▶ Brief
Write out all the entries below without any change.

Saved data entries:
- Opening Delimiter -
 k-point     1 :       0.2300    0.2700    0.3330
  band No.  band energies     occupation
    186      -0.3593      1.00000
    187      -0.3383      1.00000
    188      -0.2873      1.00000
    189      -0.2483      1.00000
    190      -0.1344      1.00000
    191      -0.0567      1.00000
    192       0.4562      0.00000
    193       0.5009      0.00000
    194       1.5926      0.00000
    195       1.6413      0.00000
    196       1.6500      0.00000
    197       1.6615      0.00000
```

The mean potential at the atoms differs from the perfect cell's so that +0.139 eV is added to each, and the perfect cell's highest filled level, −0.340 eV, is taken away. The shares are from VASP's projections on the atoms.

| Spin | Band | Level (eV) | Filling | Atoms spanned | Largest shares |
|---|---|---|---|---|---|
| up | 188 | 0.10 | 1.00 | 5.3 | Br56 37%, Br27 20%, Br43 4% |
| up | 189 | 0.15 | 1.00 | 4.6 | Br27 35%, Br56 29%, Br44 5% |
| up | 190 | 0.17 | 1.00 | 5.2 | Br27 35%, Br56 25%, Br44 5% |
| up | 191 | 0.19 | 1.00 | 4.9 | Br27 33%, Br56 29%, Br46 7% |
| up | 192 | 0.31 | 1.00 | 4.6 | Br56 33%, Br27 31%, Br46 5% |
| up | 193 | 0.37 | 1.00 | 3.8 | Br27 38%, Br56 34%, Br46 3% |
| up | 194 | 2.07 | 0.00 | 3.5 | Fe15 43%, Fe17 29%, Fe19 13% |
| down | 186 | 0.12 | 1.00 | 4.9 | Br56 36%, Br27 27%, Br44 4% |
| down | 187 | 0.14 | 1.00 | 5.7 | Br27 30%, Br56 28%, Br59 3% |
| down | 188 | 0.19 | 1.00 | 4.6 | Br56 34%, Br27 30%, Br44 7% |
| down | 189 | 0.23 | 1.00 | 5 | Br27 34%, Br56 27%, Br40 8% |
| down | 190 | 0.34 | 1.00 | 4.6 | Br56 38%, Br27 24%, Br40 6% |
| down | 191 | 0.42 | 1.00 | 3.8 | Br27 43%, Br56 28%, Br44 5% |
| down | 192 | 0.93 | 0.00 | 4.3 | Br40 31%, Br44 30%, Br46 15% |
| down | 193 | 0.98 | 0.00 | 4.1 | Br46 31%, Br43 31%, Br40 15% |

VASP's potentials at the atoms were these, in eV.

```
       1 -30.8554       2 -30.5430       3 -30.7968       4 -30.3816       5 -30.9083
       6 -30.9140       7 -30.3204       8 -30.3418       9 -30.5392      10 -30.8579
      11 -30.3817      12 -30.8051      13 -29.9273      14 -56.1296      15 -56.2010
- Closing Delimiter -
▶ Result of the exercise
 k-point     1 :       0.2300    0.2700    0.3330
  band No.  band energies     occupation
    186      -0.3593      1.00000
    187      -0.3383      1.00000
    188      -0.2873      1.00000
    189      -0.2483      1.00000
    190      -0.1344      1.00000
    191      -0.0567      1.00000
    192       0.4562      0.00000
    193       0.5009      0.00000
    194       1.5926      0.00000
    195       1.6413      0.00000
    196       1.6500      0.00000
    197       1.6615      0.00000
```

The mean potential at the atoms differs from the perfect cell's so that +0.139 eV is added to each, and the perfect cell's highest filled level, −0.340 eV, is taken away. The shares are from VASP's projections on the atoms.

| Spin | Band | Level (eV) | Filling | Atoms spanned | Largest shares |
|---|---|---|---|---|---|
| up | 188 | 0.10 | 1.00 | 5.3 | Br56 37%, Br27 20%, Br43 4% |
| up | 189 | 0.15 | 1.00 | 4.6 | Br27 35%, Br56 29%, Br44 5% |
| up | 190 | 0.17 | 1.00 | 5.2 | Br27 35%, Br56 25%, Br44 5% |
| up | 191 | 0.19 | 1.00 | 4.9 | Br27 33%, Br56 29%, Br46 7% |
| up | 192 | 0.31 | 1.00 | 4.6 | Br56 33%, Br27 31%, Br46 5% |
| up | 193 | 0.37 | 1.00 | 3.8 | Br27 38%, Br56 34%, Br46 3% |
| up | 194 | 2.07 | 0.00 | 3.5 | Fe15 43%, Fe17 29%, Fe19 13% |
| down | 186 | 0.12 | 1.00 | 4.9 | Br56 36%, Br27 27%, Br44 4% |
| down | 187 | 0.14 | 1.00 | 5.7 | Br27 30%, Br56 28%, Br59 3% |
| down | 188 | 0.19 | 1.00 | 4.6 | Br56 34%, Br27 30%, Br44 7% |
| down | 189 | 0.23 | 1.00 | 5 | Br27 34%, Br56 27%, Br40 8% |
| down | 190 | 0.34 | 1.00 | 4.6 | Br56 38%, Br27 24%, Br40 6% |
| down | 191 | 0.42 | 1.00 | 3.8 | Br27 43%, Br56 28%, Br44 5% |
| down | 192 | 0.93 | 0.00 | 4.3 | Br40 31%, Br44 30%, Br46 15% |
| down | 193 | 0.98 | 0.00 | 4.1 | Br46 31%, Br43 31%, Br40 15% |

VASP's potentials at the atoms were these, in eV.

```
       1 -30.8554       2 -30.5430       3 -30.7968       4 -30.3816       5 -30.9083
       6 -30.9140       7 -30.3204       8 -30.3418       9 -30.5392      10 -30.8579
      11 -30.3817      12 -30.8051      13 -29.9273      14 -56.1296      15 -56.2010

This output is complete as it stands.